▶ **Work instructions**: Output every line from the beginning of the records through the line that contains "17.0 Å³ per atom", exactly as it appears.

[Saved entries]
================================

* Sr2HfSnO6 (Fm-3m), pressure: 3 GPa: DFT (r2SCAN) cell parameter a 8.125 Å, crystal density 7.040 g/cc, mean distance between the tin site and the 6 closest atoms 2.028 Å
* Mg3ZnO4 (C2/m), -3.6% (001) biaxial strain, out-of-plane dimension fixed: vdW-DF-C09 strain energy per atom 35.16 meV atom⁻¹, mean in-plane stress (negative in compression) -17.83 GPa
* MnFe4B2P (I4/mcm), -3% biaxial strain in the (100) plane: DFT (PBEsol) electronic density of states near the Fermi level (within about 0.4 eV) 0.894 states/eV per atom, spin polarisation in the vicinity of the Fermi level -20.79 %, largest on-site spin moment 1.732 μB, strain energy per atom 18.86 meV atom⁻¹, mean in-plane stress (negative in compression) -10.40 GPa
* InBNSb (P3m1), -1.2% biaxial strain in the (0001) plane: DFT (r2SCAN) atomic volume 17.0 Å³ per atom
* Al (Fm-3m): DFT-LDA electronic density of states near the Fermi level (within about 0.2 eV) 0.378 states/eV per atom, average Fermi velocity 14.81 10⁵ m/s, G_VRH 35.43 GPa, Young's modulus (Voigt–Reuss–Hill average) 93.25 GPa, VRH Poisson's ratio 0.316, polycrystalline longitudinal sound velocity 6.816 km s⁻¹ [measured: shear modulus 26 GPa (bulk), Young's modulus 70 GPa (bulk), Poisson's ratio 0.345 (isotropic), longitudinal speed of sound 6.42 km/s (approximate)]
* InB2Sb3 (P3m1): DFT (PBEsol) electronic density of states near the Fermi level (within about 0.2 eV) 0.367 states/eV per atom
* Ti2SiTe6 (C2/m), (001)-plane biaxial strain: -2%: rev-vdW-DF2 atomic volume 27.5 Å³ per atom
* WMoS2Te2 (P3m1): r2SCAN+rVV10 formation energy -0.54 eV atom⁻¹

================================

▶ **Result for this task**:
* Sr2HfSnO6 (Fm-3m), pressure: 3 GPa: DFT (r2SCAN) cell parameter a 8.125 Å, crystal density 7.040 g/cc, mean distance between the tin site and the 6 closest atoms 2.028 Å
* Mg3ZnO4 (C2/m), -3.6% (001) biaxial strain, out-of-plane dimension fixed: vdW-DF-C09 strain energy per atom 35.16 meV atom⁻¹, mean in-plane stress (negative in compression) -17.83 GPa
* MnFe4B2P (I4/mcm), -3% biaxial strain in the (100) plane: DFT (PBEsol) electronic density of states near the Fermi level (within about 0.4 eV) 0.894 states/eV per atom, spin polarisation in the vicinity of the Fermi level -20.79 %, largest on-site spin moment 1.732 μB, strain energy per atom 18.86 meV atom⁻¹, mean in-plane stress (negative in compression) -10.40 GPa
* InBNSb (P3m1), -1.2% biaxial strain in the (0001) plane: DFT (r2SCAN) atomic volume 17.0 Å³ per atom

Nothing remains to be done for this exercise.